§ **WORK TO COMPLETE**: Below are records. Return each one exactly as written.

§ **EXTRACTED RECORDS**:

{"compound": "ordered Sn0.5Si0.25Ge0.25Se2", "space_group": "P-1, no. 2", "method": "HSE06+D3(BJ)", "formation energy [eV atom⁻¹]": -0.35}
{"compound": "PdNi2Sn4", "space_group": "R-3m", "method": "MACE-MPA-0 (machine-learned potential)", "formation energy [eV atom⁻¹]": -0.29}
{"compound": "Hf2NiS4", "space_group": "Cm", "method": "r2SCAN meta-GGA", "formation energy [eV atom⁻¹]": -1.56}
{"compound": "Hf4Ir4BiSb3", "space_group": "P-43m", "method": "r2SCAN meta-GGA", "formation energy [eV atom⁻¹]": -0.95}
{"compound": "AgGaSi5", "space_group": "P4/mmm", "method": "DFT (PBEsol)", "formation energy [eV atom⁻¹]": 0.37}
{"compound": "ordered LaTa1.5Nb0.5Ir2", "space_group": "C222, no. 21", "method": "SCAN", "remark": "doubtful: it includes the strain energy of another functional's geometry", "formation energy [eV atom⁻¹]": -0.77}
{"compound": "YTiRu2", "space_group": "P4/mmm, no. 123", "method": "r²SCAN+D3(BJ)", "formation energy [eV atom⁻¹]": -0.53}
{"compound": "AgCu2", "space_group": "P63/mmc, no. 194", "method": "vdW-DF3-opt2", "formation energy [eV atom⁻¹]": 0.12}
{"compound": "V4CuZn", "space_group": "P4/mmm", "method": "HSE06 hybrid DFT", "formation energy [eV atom⁻¹]": 0.00}
{"compound": "SrYAl2Ga2", "space_group": "Imm2, no. 44", "method": "HSE06 hybrid DFT", "formation energy [eV atom⁻¹]": -0.45}
{"compound": "Cs2Cd2SnTe4", "space_group": "C2/m", "method": "r2SCAN meta-GGA", "formation energy [eV atom⁻¹]": -0.80}
{"compound": "ordered Cd0.2Hg0.2Zn0.6Se", "space_group": "R3m, no. 160", "method": "DFT (PBEsol)", "formation energy [eV atom⁻¹]": -0.53}
{"compound": "NaBeP", "space_group": "P63/mmc, no. 194", "method": "MACE-MPA-0 (machine-learned potential)", "formation energy [eV atom⁻¹]": -0.48}
{"compound": "PdPtNi2Ge2", "space_group": "P4mm, no. 99", "method": "HSE06 hybrid DFT", "remark": "doubtful: it includes the strain energy of another functional's geometry", "formation energy [eV atom⁻¹]": -0.54}
{"compound": "Y3RhIn2Al3", "space_group": "P-62m", "method": "optPBE-vdW", "formation energy [eV atom⁻¹]": -0.66}
{"compound": "SrIn5", "space_group": "P6/mmm, no. 191", "method": "PET-OMAD-S (machine-learned potential)", "formation energy [eV atom⁻¹]": -0.25}
{"compound": "Be4ZnS5", "space_group": "R3m", "method": "TM", "remark": "doubtful: it includes the strain energy of another functional's geometry", "formation energy [eV atom⁻¹]": -1.01}
{"compound": "SnTiS2Se2", "space_group": "P3m1", "method": "vdW-DF-cx", "remark": "doubtful: it includes the strain energy of another functional's geometry", "formation energy [eV atom⁻¹]": -0.90}
{"compound": "Ru2CuAl3", "space_group": "Cmmm", "method": "r2SCAN meta-GGA", "formation energy [eV atom⁻¹]": -0.67}
{"compound": "Bi3GaP4", "space_group": "Pm, no. 6", "method": "DFT (PBEsol)", "formation energy [eV atom⁻¹]": 0.16}
{"compound": "ordered Cs0.5Rb0.5Te", "space_group": "Pmc21, no. 26", "method": "r2SCAN meta-GGA", "formation energy [eV atom⁻¹]": -1.05}
{"compound": "ordered CsTa0.5Nb0.5O3", "space_group": "Imm2, no. 44", "method": "DFT (PBEsol)", "remark": "doubtful: it relaxed to a cell whose proportions differ from the given one's by over 8%", "formation energy [eV atom⁻¹]": -2.48}
{"compound": "K2NaN9", "space_group": "C2/m", "method": "r2SCAN meta-GGA", "formation energy [eV atom⁻¹]": -0.15}
{"compound": "MoTaS2Se2", "space_group": "P-6m2, no. 187", "method": "PET-OMat-S (machine-learned potential)", "remark": "doubtful: it includes the strain energy of another functional's geometry", "formation energy [eV atom⁻¹]": -0.86}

§ **RESPONSE TO THE TASK**:
{"compound": "ordered Sn0.5Si0.25Ge0.25Se2", "space_group": "P-1, no. 2", "method": "HSE06+D3(BJ)", "formation energy [eV atom⁻¹]": -0.35}
{"compound": "PdNi2Sn4", "space_group": "R-3m", "method": "MACE-MPA-0 (machine-learned potential)", "formation energy [eV atom⁻¹]": -0.29}
{"compound": "Hf2NiS4", "space_group": "Cm", "method": "r2SCAN meta-GGA", "formation energy [eV atom⁻¹]": -1.56}
{"compound": "Hf4Ir4BiSb3", "space_group": "P-43m", "method": "r2SCAN meta-GGA", "formation energy [eV atom⁻¹]": -0.95}
{"compound": "AgGaSi5", "space_group": "P4/mmm", "method": "DFT (PBEsol)", "formation energy [eV atom⁻¹]": 0.37}
{"compound": "ordered LaTa1.5Nb0.5Ir2", "space_group": "C222, no. 21", "method": "SCAN", "remark": "doubtful: it includes the strain energy of another functional's geometry", "formation energy [eV atom⁻¹]": -0.77}
{"compound": "YTiRu2", "space_group": "P4/mmm, no. 123", "method": "r²SCAN+D3(BJ)", "formation energy [eV atom⁻¹]": -0.53}
{"compound": "AgCu2", "space_group": "P63/mmc, no. 194", "method": "vdW-DF3-opt2", "formation energy [eV atom⁻¹]": 0.12}
{"compound": "V4CuZn", "space_group": "P4/mmm", "method": "HSE06 hybrid DFT", "formation energy [eV atom⁻¹]": 0.00}
{"compound": "SrYAl2Ga2", "space_group": "Imm2, no. 44", "method": "HSE06 hybrid DFT", "formation energy [eV atom⁻¹]": -0.45}
{"compound": "Cs2Cd2SnTe4", "space_group": "C2/m", "method": "r2SCAN meta-GGA", "formation energy [eV atom⁻¹]": -0.80}
{"compound": "ordered Cd0.2Hg0.2Zn0.6Se", "space_group": "R3m, no. 160", "method": "DFT (PBEsol)", "formation energy [eV atom⁻¹]": -0.53}
{"compound": "NaBeP", "space_group": "P63/mmc, no. 194", "method": "MACE-MPA-0 (machine-learned potential)", "formation energy [eV atom⁻¹]": -0.48}
{"compound": "PdPtNi2Ge2", "space_group": "P4mm, no. 99", "method": "HSE06 hybrid DFT", "remark": "doubtful: it includes the strain energy of another functional's geometry", "formation energy [eV atom⁻¹]": -0.54}
{"compound": "Y3RhIn2Al3", "space_group": "P-62m", "method": "optPBE-vdW", "formation energy [eV atom⁻¹]": -0.66}
{"compound": "SrIn5", "space_group": "P6/mmm, no. 191", "method": "PET-OMAD-S (machine-learned potential)", "formation energy [eV atom⁻¹]": -0.25}
{"compound": "Be4ZnS5", "space_group": "R3m", "method": "TM", "remark": "doubtful: it includes the strain energy of another functional's geometry", "formation energy [eV atom⁻¹]": -1.01}
{"compound": "SnTiS2Se2", "space_group": "P3m1", "method": "vdW-DF-cx", "remark": "doubtful: it includes the strain energy of another functional's geometry", "formation energy [eV atom⁻¹]": -0.90}
{"compound": "Ru2CuAl3", "space_group": "Cmmm", "method": "r2SCAN meta-GGA", "formation energy [eV atom⁻¹]": -0.67}
{"compound": "Bi3GaP4", "space_group": "Pm, no. 6", "method": "DFT (PBEsol)", "formation energy [eV atom⁻¹]": 0.16}
{"compound": "ordered Cs0.5Rb0.5Te", "space_group": "Pmc21, no. 26", "method": "r2SCAN meta-GGA", "formation energy [eV atom⁻¹]": -1.05}
{"compound": "ordered CsTa0.5Nb0.5O3", "space_group": "Imm2, no. 44", "method": "DFT (PBEsol)", "remark": "doubtful: it relaxed to a cell whose proportions differ from the given one's by over 8%", "formation energy [eV atom⁻¹]": -2.48}
{"compound": "K2NaN9", "space_group": "C2/m", "method": "r2SCAN meta-GGA", "formation energy [eV atom⁻¹]": -0.15}
{"compound": "MoTaS2Se2", "space_group": "P-6m2, no. 187", "method": "PET-OMat-S (machine-learned potential)", "remark": "doubtful: it includes the strain energy of another functional's geometry", "formation energy [eV atom⁻¹]": -0.86}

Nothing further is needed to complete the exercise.